AIM OF THE TASK: Compute how many lines in the entries below include the string "remark". Only the number is wanted.

EXERCISE INPUT:
::::::::::

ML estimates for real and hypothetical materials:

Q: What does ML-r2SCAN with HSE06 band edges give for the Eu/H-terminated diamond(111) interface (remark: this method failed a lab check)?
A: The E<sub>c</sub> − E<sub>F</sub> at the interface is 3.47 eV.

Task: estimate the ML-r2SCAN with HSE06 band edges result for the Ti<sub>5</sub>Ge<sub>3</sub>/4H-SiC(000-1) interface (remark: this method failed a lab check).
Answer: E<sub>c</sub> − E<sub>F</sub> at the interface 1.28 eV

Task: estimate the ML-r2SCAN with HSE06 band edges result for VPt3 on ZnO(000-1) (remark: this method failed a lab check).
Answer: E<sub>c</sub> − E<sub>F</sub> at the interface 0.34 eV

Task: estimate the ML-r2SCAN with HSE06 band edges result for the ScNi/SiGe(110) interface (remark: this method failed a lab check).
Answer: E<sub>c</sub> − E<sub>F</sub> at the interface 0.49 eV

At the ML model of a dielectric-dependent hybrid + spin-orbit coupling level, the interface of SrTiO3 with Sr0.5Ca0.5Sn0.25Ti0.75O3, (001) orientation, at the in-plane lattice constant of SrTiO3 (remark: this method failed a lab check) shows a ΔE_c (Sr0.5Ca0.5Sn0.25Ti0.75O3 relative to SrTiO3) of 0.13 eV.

::::::::::

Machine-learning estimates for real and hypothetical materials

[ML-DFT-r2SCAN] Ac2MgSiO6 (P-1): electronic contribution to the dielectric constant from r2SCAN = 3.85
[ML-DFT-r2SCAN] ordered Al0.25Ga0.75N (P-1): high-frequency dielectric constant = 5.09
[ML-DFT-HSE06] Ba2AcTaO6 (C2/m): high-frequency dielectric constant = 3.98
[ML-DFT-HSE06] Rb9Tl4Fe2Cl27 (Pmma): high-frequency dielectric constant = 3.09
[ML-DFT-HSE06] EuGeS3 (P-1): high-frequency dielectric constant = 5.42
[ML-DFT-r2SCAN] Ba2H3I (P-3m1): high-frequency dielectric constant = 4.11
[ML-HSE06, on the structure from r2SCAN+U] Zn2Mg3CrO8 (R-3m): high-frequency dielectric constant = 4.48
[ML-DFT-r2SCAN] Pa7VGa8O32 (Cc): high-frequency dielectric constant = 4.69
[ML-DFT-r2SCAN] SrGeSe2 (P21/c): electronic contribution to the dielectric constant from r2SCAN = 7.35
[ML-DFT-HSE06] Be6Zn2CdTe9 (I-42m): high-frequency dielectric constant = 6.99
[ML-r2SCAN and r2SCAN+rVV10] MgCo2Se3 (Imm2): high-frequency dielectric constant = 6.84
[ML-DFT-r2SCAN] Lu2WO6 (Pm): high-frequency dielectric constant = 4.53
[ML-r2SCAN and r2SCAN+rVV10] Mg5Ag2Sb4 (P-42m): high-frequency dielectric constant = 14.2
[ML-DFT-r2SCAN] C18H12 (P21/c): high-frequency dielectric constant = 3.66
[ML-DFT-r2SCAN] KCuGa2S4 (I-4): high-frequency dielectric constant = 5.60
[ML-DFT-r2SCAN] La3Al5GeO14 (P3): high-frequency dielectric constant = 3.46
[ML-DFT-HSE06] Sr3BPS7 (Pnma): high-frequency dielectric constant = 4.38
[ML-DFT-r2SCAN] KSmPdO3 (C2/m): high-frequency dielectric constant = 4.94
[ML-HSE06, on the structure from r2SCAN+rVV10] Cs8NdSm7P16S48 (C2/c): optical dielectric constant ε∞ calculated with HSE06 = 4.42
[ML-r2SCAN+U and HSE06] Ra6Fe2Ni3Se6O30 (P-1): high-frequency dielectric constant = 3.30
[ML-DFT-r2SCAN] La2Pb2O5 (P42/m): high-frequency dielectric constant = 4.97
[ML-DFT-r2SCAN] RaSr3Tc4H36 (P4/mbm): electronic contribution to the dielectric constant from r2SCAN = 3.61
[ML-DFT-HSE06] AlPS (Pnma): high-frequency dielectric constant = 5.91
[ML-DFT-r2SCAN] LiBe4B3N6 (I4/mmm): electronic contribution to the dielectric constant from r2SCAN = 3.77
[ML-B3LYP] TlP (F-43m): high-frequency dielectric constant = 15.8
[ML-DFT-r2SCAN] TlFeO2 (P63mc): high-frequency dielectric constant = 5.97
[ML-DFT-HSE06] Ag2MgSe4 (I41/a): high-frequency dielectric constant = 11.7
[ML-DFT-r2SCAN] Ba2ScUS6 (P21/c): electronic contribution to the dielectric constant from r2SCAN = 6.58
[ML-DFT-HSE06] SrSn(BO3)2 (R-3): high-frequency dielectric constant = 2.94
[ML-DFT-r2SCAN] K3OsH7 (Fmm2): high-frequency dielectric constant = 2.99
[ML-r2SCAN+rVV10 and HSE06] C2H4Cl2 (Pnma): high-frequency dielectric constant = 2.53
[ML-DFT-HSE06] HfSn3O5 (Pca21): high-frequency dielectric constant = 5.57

::::::::::

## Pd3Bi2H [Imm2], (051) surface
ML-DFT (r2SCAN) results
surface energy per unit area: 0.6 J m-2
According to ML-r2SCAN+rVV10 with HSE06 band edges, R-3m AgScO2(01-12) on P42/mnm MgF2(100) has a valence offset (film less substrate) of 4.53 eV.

::::::::::

RESPONSE TO THE EXERCISE: 5